AIM OF THE EXERCISE
Your result should be the lines holding the word "volume", copied from the entries below.
DATA SUPPLIED START
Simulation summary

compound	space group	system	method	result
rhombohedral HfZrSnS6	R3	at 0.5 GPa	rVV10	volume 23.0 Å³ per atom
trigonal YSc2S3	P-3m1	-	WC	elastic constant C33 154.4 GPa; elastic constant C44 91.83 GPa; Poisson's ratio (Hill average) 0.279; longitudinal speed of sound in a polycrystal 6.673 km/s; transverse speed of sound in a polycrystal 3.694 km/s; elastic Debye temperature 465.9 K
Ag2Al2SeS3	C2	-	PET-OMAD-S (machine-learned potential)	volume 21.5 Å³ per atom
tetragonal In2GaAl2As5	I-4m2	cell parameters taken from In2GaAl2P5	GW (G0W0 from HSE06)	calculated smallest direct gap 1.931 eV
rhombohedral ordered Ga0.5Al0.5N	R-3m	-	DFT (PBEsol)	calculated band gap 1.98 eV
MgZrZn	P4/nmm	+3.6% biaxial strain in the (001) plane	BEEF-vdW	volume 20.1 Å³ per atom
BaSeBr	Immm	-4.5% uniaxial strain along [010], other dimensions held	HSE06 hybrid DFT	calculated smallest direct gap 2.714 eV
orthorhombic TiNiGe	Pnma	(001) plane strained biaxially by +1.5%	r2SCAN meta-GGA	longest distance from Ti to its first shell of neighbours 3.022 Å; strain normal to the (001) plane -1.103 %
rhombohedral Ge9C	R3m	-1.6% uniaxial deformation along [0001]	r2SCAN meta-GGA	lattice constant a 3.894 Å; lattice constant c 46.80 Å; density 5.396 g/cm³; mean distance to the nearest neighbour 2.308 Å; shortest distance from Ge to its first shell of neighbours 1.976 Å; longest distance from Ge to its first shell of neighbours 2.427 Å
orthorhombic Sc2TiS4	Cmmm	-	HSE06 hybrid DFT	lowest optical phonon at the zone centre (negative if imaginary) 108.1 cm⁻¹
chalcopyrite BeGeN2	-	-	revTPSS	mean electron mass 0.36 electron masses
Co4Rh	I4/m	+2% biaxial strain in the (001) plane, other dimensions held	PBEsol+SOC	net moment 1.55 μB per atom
DATA SUPPLIED END
DATA SUPPLIED START
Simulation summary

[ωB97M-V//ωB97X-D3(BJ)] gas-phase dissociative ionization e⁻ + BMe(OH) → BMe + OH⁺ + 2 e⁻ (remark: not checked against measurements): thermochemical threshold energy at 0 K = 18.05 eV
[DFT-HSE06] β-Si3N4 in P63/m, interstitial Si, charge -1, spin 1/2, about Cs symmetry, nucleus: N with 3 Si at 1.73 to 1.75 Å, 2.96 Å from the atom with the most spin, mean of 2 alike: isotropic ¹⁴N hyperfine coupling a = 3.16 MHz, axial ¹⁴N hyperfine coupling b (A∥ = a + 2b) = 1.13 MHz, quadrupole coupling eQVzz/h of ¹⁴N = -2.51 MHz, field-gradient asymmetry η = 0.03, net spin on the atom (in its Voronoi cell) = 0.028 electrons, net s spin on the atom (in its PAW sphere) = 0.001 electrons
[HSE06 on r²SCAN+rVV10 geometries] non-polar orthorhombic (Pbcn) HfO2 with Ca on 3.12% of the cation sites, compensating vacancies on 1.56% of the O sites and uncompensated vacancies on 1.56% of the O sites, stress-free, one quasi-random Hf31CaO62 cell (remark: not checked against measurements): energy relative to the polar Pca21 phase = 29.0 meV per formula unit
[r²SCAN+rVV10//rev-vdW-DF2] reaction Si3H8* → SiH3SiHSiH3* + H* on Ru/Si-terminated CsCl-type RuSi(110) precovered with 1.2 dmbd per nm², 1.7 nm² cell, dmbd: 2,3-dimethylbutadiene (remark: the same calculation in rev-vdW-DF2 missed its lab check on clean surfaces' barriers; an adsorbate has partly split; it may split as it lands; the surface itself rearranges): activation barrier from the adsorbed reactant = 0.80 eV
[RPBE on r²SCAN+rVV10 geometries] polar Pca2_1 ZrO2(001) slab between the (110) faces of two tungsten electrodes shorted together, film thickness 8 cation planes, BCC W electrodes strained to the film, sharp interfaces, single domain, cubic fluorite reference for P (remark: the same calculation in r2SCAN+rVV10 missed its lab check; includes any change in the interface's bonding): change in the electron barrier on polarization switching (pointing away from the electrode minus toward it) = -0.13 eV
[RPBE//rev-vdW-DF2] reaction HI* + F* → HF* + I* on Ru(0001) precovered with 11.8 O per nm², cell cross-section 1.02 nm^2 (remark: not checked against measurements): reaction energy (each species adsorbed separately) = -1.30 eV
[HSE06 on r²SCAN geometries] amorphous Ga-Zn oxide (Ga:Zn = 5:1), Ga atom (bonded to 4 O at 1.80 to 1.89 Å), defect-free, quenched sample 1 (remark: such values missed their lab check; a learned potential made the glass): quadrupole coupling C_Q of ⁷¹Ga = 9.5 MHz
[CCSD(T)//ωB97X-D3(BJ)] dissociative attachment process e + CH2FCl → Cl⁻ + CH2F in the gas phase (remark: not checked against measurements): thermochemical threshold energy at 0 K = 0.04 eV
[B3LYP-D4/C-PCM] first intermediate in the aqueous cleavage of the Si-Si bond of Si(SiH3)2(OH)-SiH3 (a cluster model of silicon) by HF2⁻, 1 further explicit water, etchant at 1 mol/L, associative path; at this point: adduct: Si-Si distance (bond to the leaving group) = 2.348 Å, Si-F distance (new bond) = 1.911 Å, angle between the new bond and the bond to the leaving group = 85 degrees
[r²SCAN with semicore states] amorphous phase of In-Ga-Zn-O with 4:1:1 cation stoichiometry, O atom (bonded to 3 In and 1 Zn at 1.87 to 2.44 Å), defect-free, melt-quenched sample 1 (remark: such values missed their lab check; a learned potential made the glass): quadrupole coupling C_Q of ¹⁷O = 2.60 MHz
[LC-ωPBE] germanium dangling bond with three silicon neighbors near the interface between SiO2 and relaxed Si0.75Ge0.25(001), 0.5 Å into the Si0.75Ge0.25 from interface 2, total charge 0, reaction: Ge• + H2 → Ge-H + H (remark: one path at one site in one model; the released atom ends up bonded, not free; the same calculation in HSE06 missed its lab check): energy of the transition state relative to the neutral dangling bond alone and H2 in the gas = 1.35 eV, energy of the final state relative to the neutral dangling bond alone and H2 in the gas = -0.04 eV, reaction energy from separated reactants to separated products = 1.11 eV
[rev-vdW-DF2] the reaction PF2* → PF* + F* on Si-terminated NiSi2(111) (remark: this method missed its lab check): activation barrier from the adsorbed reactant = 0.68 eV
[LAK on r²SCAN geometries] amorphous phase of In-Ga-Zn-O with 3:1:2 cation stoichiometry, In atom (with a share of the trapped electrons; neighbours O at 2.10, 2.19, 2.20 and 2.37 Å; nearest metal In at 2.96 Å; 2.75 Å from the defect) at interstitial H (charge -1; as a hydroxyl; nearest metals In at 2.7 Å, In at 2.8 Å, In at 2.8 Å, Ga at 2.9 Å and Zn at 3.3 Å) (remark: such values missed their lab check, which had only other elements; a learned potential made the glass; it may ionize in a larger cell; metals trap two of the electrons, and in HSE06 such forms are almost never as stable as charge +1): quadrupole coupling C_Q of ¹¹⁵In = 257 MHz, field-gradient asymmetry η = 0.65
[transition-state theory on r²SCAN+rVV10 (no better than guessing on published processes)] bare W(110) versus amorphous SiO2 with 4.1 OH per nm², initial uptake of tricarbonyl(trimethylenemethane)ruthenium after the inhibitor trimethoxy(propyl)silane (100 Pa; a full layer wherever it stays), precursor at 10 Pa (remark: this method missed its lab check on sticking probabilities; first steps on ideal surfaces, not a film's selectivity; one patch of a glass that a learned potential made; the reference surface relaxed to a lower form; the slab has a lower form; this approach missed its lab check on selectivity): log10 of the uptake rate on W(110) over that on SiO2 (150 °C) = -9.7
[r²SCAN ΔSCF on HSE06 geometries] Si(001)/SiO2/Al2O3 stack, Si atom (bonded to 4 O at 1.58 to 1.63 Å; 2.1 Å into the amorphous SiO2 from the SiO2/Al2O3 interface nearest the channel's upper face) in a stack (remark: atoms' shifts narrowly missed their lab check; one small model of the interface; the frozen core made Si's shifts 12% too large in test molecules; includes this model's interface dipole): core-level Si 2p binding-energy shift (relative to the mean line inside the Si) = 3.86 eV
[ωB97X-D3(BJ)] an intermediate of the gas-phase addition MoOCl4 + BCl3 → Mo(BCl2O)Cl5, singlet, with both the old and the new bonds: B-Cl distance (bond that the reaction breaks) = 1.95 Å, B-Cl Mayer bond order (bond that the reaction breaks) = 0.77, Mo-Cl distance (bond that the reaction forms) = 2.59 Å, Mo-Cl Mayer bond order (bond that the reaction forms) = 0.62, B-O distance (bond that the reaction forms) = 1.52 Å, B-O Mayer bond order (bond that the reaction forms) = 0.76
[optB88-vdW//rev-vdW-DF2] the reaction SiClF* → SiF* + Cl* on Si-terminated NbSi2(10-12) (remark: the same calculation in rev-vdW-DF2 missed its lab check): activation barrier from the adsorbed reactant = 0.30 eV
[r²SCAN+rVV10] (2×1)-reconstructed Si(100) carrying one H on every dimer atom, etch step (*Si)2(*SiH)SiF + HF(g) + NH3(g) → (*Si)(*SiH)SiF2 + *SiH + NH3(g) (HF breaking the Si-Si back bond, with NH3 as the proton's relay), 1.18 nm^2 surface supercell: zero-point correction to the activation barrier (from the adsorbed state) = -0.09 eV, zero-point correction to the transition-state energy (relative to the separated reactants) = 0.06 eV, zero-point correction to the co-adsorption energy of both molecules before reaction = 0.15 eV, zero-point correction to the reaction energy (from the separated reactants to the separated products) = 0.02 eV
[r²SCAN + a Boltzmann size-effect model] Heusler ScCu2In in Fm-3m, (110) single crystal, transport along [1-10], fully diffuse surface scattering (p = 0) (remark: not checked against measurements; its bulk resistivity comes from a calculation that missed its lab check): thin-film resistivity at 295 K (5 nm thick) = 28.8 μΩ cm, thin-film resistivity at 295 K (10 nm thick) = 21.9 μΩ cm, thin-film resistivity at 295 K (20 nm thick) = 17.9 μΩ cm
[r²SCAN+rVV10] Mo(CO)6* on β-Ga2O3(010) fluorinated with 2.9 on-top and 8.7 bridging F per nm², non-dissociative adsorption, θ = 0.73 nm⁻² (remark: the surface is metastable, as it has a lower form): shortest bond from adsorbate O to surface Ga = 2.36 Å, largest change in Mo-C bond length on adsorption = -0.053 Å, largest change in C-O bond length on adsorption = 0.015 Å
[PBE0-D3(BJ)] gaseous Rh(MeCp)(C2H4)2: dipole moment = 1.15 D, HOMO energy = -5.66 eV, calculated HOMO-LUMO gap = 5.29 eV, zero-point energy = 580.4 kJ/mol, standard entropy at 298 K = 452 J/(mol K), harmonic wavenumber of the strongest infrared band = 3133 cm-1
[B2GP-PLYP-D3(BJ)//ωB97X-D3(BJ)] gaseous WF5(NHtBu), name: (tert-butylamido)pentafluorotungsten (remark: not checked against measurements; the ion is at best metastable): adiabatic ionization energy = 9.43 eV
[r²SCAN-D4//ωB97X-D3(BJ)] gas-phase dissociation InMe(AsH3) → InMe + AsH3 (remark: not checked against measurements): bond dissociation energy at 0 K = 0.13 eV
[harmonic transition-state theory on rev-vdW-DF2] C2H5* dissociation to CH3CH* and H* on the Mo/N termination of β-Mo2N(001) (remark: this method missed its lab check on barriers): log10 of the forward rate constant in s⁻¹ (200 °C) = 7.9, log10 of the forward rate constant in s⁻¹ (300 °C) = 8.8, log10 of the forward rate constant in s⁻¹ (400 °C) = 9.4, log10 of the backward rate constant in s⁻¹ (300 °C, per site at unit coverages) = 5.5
DATA SUPPLIED END
OUTPUT OF THE TASK
rhombohedral HfZrSnS6	R3	at 0.5 GPa	rVV10	volume 23.0 Å³ per atom
Ag2Al2SeS3	C2	-	PET-OMAD-S (machine-learned potential)	volume 21.5 Å³ per atom
MgZrZn	P4/nmm	+3.6% biaxial strain in the (001) plane	BEEF-vdW	volume 20.1 Å³ per atom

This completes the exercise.